◆ Task:
Retype every record that follows, character for character.
--- START ---
formula; space group; system; functional; remark; result
Li2CoI4; I-42m; -; ML-r2SCAN+U+rVV10; -; mean electron effective mass 20.4 m_e
GaRuO3; C2/c; -; ML-DFT (r2SCAN); -; estimated band gap 0.15 eV
La3YS6; Ia-3; La migration by the vacancy mechanism, charge: 3, path: the easiest; ML-HSE06 on a learned potential's paths; -; migration barrier 1.46 eV
ZnSnN2; Pc; (010) surface; an ML model of the study of adsorption in HSE06 (starting from r2SCAN+rVV10's structures); -; adsorption energy of S by HSE06 -0.27 eV
ThGe; Cmcm; -; ML-DFT (r2SCAN); -; shear modulus 39.5 GPa
BiYO3; C2/c; vacancy-mediated O self-diffusion, ion charge: -2, path: the easiest; ML-r2SCAN on a learned potential's paths; -; migration barrier 0.56 eV
Zr5Pb3 contact on AlP(001); -; -; ML-DFT (r2SCAN); -; interface energy 0.11 J/m²
InSnTe3(0001) surface; P-31m; -; ML-r2SCAN+rVV10; -; ionization energy 5.54 eV
LaInS3; P-1; -; ML-DFT (r2SCAN); -; mean electron effective mass 0.96 m_e
PH4CuF3(110) surface; Fdd2; -; ML-r2SCAN+rVV10; -; ionization energy 6.60 eV
Nb3S5Cl7(100) surface; P21/m; from the bulk band edges; ML-hybrid DFT (HSE06); -; ionization energy 6.31 eV
amorphous Y44Al56 at 2.179 g/cm³; -; -; ML-r2SCAN+rVV10; a learned potential made the glass; formation energy -0.26 eV/atom
Sr3Au2Zn2As4; P-3m1; -; ML-DFT (r2SCAN); -; bulk modulus 62 GPa
ScCr2Sn2RuPt2; I4/mmm; -; ML-DFT (r2SCAN); -; shear modulus 62 GPa
ZrMn2Zn; Fm-3m; -; ML-DFT (r2SCAN); -; bulk modulus 87 GPa
ZrNi4BPd; Cm; one nickel and one zirconium atom with their lattice sites swapped, charge: 0; ML-DFT (r2SCAN); -; energy to exchange two nearby atoms 2.01 eV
--- END ---
◆ Result:
formula; space group; system; functional; remark; result
Li2CoI4; I-42m; -; ML-r2SCAN+U+rVV10; -; mean electron effective mass 20.4 m_e
GaRuO3; C2/c; -; ML-DFT (r2SCAN); -; estimated band gap 0.15 eV
La3YS6; Ia-3; La migration by the vacancy mechanism, charge: 3, path: the easiest; ML-HSE06 on a learned potential's paths; -; migration barrier 1.46 eV
ZnSnN2; Pc; (010) surface; an ML model of the study of adsorption in HSE06 (starting from r2SCAN+rVV10's structures); -; adsorption energy of S by HSE06 -0.27 eV
ThGe; Cmcm; -; ML-DFT (r2SCAN); -; shear modulus 39.5 GPa
BiYO3; C2/c; vacancy-mediated O self-diffusion, ion charge: -2, path: the easiest; ML-r2SCAN on a learned potential's paths; -; migration barrier 0.56 eV
Zr5Pb3 contact on AlP(001); -; -; ML-DFT (r2SCAN); -; interface energy 0.11 J/m²
InSnTe3(0001) surface; P-31m; -; ML-r2SCAN+rVV10; -; ionization energy 5.54 eV
LaInS3; P-1; -; ML-DFT (r2SCAN); -; mean electron effective mass 0.96 m_e
PH4CuF3(110) surface; Fdd2; -; ML-r2SCAN+rVV10; -; ionization energy 6.60 eV
Nb3S5Cl7(100) surface; P21/m; from the bulk band edges; ML-hybrid DFT (HSE06); -; ionization energy 6.31 eV
amorphous Y44Al56 at 2.179 g/cm³; -; -; ML-r2SCAN+rVV10; a learned potential made the glass; formation energy -0.26 eV/atom
Sr3Au2Zn2As4; P-3m1; -; ML-DFT (r2SCAN); -; bulk modulus 62 GPa
ScCr2Sn2RuPt2; I4/mmm; -; ML-DFT (r2SCAN); -; shear modulus 62 GPa
ZrMn2Zn; Fm-3m; -; ML-DFT (r2SCAN); -; bulk modulus 87 GPa
ZrNi4BPd; Cm; one nickel and one zirconium atom with their lattice sites swapped, charge: 0; ML-DFT (r2SCAN); -; energy to exchange two nearby atoms 2.01 eV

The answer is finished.